Return the data below exactly, but only from the line containing "Calculations on NaYNiWO6" through the line containing "With r2SCAN shifted to the HSE06 gap, we obtain for KNaBeH4", with both of those lines included.

=== Section Start ===

First-principles data

With r2SCAN+rVV10 shifted to the HSE06 gap, we obtain for FrTlS (Pnma) a RI (long-wavelength limit) of 2.37, an electronic part of the relative permittivity (εel) of 5.59, a 589 nm refractive index of 2.57, an optical birefringence (λ → ∞) of 0.050, a double refraction for 589 nm light of 0.054 and an E_onset (direct absorption, α = 1/μm) of 2.89 eV.

Calculations on NaYNiWO6 (P21) with r2SCAN+U shifted to the HSE06 gap yield a RI (long-wavelength limit) of 2.11, an electronic part of the relative permittivity (εel) of 4.44, a 589 nm refractive index of 2.17, an optical birefringence (λ → ∞) of 0.052, a double refraction for 589 nm light of 0.062 and a constringence of 25.

With r2SCAN shifted to the HSE06 gap, we obtain for K3ScSi2O7 (P63/mmc) a RI (long-wavelength limit) of 1.64, an electronic part of the relative permittivity (εel) of 2.69, a 589 nm refractive index of 1.66, an optical birefringence (λ → ∞) of 0.000, a double refraction for 589 nm light of 0.000 and a constringence of 54.

With r2SCAN shifted to the HSE06 gap, we obtain for KNaBeH4 (P63) a RI (long-wavelength limit) of 1.58, an electronic part of the relative permittivity (εel) of 2.50, a 589 nm refractive index of 1.61, an optical birefringence (λ → ∞) of 0.004, a double refraction for 589 nm light of 0.005 and a constringence of 29.

With r2SCAN shifted to the HSE06 gap, we obtain for Cu2ZnO3 (Pmmn) a RI (long-wavelength limit) of 2.39, an electronic part of the relative permittivity (εel) of 5.72, a 589 nm refractive index of 2.55, an optical birefringence (λ → ∞) of 0.715, a double refraction for 589 nm light of 0.932 and a constringence of 11.

Calculations on CaAlIO6 (P-31c) with r2SCAN shifted to the HSE06 gap yield a RI (long-wavelength limit) of 1.78, an electronic part of the relative permittivity (εel) of 3.15, a 589 nm refractive index of 1.80, an optical birefringence (λ → ∞) of 0.049, a double refraction for 589 nm light of 0.053 and a constringence of 50.

Calculations on Mn2O(PO4) (Pnnm) with r2SCAN+U shifted to the HSE06 gap yield a RI (long-wavelength limit) of 1.95, an electronic part of the relative permittivity (εel) of 3.79, a 589 nm refractive index of 2.06, an optical birefringence (λ → ∞) of 0.377, a double refraction for 589 nm light of 0.525 and an E_onset (direct absorption, α = 1/μm) of 1.78 eV.

Calculations on Rb3DyY2Se6 (C2/m) with r2SCAN+rVV10 shifted to the HSE06 gap yield a RI (long-wavelength limit) of 2.25, an electronic part of the relative permittivity (εel) of 5.07, a 589 nm refractive index of 2.39, an optical birefringence (λ → ∞) of 0.098, a double refraction for 589 nm light of 0.135 and a constringence of 12.

Calculations on C12H36AlCl3O6S6 (R-3) with r2SCAN+rVV10 shifted to the HSE06 gap yield a RI (long-wavelength limit) of 1.65, an electronic part of the relative permittivity (εel) of 2.71, a 589 nm refractive index of 1.67, an optical birefringence (λ → ∞) of 0.014, a double refraction for 589 nm light of 0.015 and a constringence of 50.

With r2SCAN shifted to the HSE06 gap, we obtain for AgCd2GaS4 (I-42m) a RI (long-wavelength limit) of 2.35, an electronic part of the relative permittivity (εel) of 5.50, a 589 nm refractive index of 2.56, an optical birefringence (λ → ∞) of 0.030, a double refraction for 589 nm light of 0.056 and an E_onset (direct absorption, α = 1/μm) of 2.22 eV.

With r2SCAN shifted to the HSE06 gap, we obtain for Ga3SiCN3 (Pm) a RI (long-wavelength limit) of 2.28, an electronic part of the relative permittivity (εel) of 5.18, a 589 nm refractive index of 2.34, an optical birefringence (λ → ∞) of 0.037, a double refraction for 589 nm light of 0.042 and a constringence of 30.

With r2SCAN shifted to the HSE06 gap, we obtain for CsNbN2 (Fd-3m) a RI (long-wavelength limit) of 2.46, an electronic part of the relative permittivity (εel) of 6.07, a 589 nm refractive index of 2.75, an E_onset (direct absorption, α = 1/μm) of 2.59 eV, a calculated onset energy in excess of the band gap Eg of 0.02 eV and an E_onset (direct absorption, α = 10/μm) of 2.87 eV.

With r2SCAN+U shifted to the HSE06 gap, we obtain for Cs2KMnF6 (I4/mmm) a RI (long-wavelength limit) of 1.51, an electronic part of the relative permittivity (εel) of 2.28, a 589 nm refractive index of 1.52, an optical birefringence (λ → ∞) of 0.042, a double refraction for 589 nm light of 0.045 and a constringence of 71.

With r2SCAN shifted to the HSE06 gap, we obtain for CsAg2(SeO3)2 (P-1) a RI (long-wavelength limit) of 2.80, an electronic part of the relative permittivity (εel) of 7.85, a 589 nm refractive index of 1.84, an optical birefringence (λ → ∞) of 2.024, a double refraction for 589 nm light of 0.587 and an E_onset (direct absorption, α = 1/μm) of 0.79 eV.

With r2SCAN shifted to the HSE06 gap, we obtain for ErHPo (P-6m2) a RI (long-wavelength limit) of 3.20, an electronic part of the relative permittivity (εel) of 10.2, a 589 nm refractive index of 3.70, an optical birefringence (λ → ∞) of 0.216, a double refraction for 589 nm light of 0.235 and an E_onset (direct absorption, α = 1/μm) of 2.23 eV.

With r2SCAN+rVV10 shifted to the HSE06 gap, we obtain for C8H8N2Br2 (C2/m) a RI (long-wavelength limit) of 1.72, an electronic part of the relative permittivity (εel) of 2.97, a 589 nm refractive index of 1.75, an optical birefringence (λ → ∞) of 0.266, a double refraction for 589 nm light of 0.290 and a constringence of 41.

Calculations on Ba2Gd(CO3)2F3 (Pbcn) with r2SCAN shifted to the HSE06 gap yield a RI (long-wavelength limit) of 1.62, an electronic part of the relative permittivity (εel) of 2.62, a 589 nm refractive index of 1.63, an optical birefringence (λ → ∞) of 0.048, a double refraction for 589 nm light of 0.050 and a constringence of 86.

With r2SCAN+rVV10 shifted to the HSE06 gap, we obtain for K2CeDySe4 (P2/m) a RI (long-wavelength limit) of 2.10, an electronic part of the relative permittivity (εel) of 4.40, a 589 nm refractive index of 2.17, an optical birefringence (λ → ∞) of 0.106, a double refraction for 589 nm light of 0.126 and a constringence of 21.

Calculations on Mg(SH)Cl (P63mc) with r2SCAN+rVV10 shifted to the HSE06 gap yield a RI (long-wavelength limit) of 1.80, an electronic part of the relative permittivity (εel) of 3.24, a 589 nm refractive index of 1.83, an optical birefringence (λ → ∞) of 0.009, a double refraction for 589 nm light of 0.006 and a constringence of 39.

Calculations on CoOs(NH3)6(SCN)6 (P-1) with r2SCAN+rVV10 shifted to the HSE06 gap yield a RI (long-wavelength limit) of 1.98, an electronic part of the relative permittivity (εel) of 3.94, a 589 nm refractive index of 2.08, an optical birefringence (λ → ∞) of 0.264, a double refraction for 589 nm light of 0.323 and an E_onset (direct absorption, α = 1/μm) of 1.62 eV.

With r2SCAN+U+rVV10 shifted to the HSE06 gap, we obtain for α-chromium oxyhydroxide (R3m) a RI (long-wavelength limit) of 1.97, an electronic part of the relative permittivity (εel) of 3.88, a 589 nm refractive index of 2.01, an optical birefringence (λ → ∞) of 0.053, a double refraction for 589 nm light of 0.061 and a constringence of 37. Experiment gives CrO(OH) (phase not stated) a refractive index of 1.975 (at 589 nm, along c).

Calculations on Ba2PdTeO6 (C2/m) with r2SCAN shifted to the HSE06 gap yield a RI (long-wavelength limit) of 2.08, an electronic part of the relative permittivity (εel) of 4.32, a 589 nm refractive index of 2.17, an optical birefringence (λ → ∞) of 0.062, a double refraction for 589 nm light of 0.072 and an E_onset (direct absorption, α = 1/μm) of 2.62 eV.

Calculations on C9H10CoO9 (P-1) with r2SCAN+U+rVV10 shifted to the HSE06 gap yield a RI (long-wavelength limit) of 1.73, an electronic part of the relative permittivity (εel) of 2.99, a 589 nm refractive index of 1.77, an optical birefringence (λ → ∞) of 0.286, a double refraction for 589 nm light of 0.328 and a constringence of 23.

With r2SCAN+rVV10 shifted to the HSE06 gap, we obtain for BOS (P1) a RI (long-wavelength limit) of 2.04, an electronic part of the relative permittivity (εel) of 4.16, a 589 nm refractive index of 2.13, an optical birefringence (λ → ∞) of 0.709, a double refraction for 589 nm light of 0.843 and an E_onset (direct absorption, α = 1/μm) of 3.32 eV.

=== Section End ===

▶ [SOLVED EXERCISE]
Calculations on NaYNiWO6 (P21) with r2SCAN+U shifted to the HSE06 gap yield a RI (long-wavelength limit) of 2.11, an electronic part of the relative permittivity (εel) of 4.44, a 589 nm refractive index of 2.17, an optical birefringence (λ → ∞) of 0.052, a double refraction for 589 nm light of 0.062 and a constringence of 25.

With r2SCAN shifted to the HSE06 gap, we obtain for K3ScSi2O7 (P63/mmc) a RI (long-wavelength limit) of 1.64, an electronic part of the relative permittivity (εel) of 2.69, a 589 nm refractive index of 1.66, an optical birefringence (λ → ∞) of 0.000, a double refraction for 589 nm light of 0.000 and a constringence of 54.

With r2SCAN shifted to the HSE06 gap, we obtain for KNaBeH4 (P63) a RI (long-wavelength limit) of 1.58, an electronic part of the relative permittivity (εel) of 2.50, a 589 nm refractive index of 1.61, an optical birefringence (λ → ∞) of 0.004, a double refraction for 589 nm light of 0.005 and a constringence of 29.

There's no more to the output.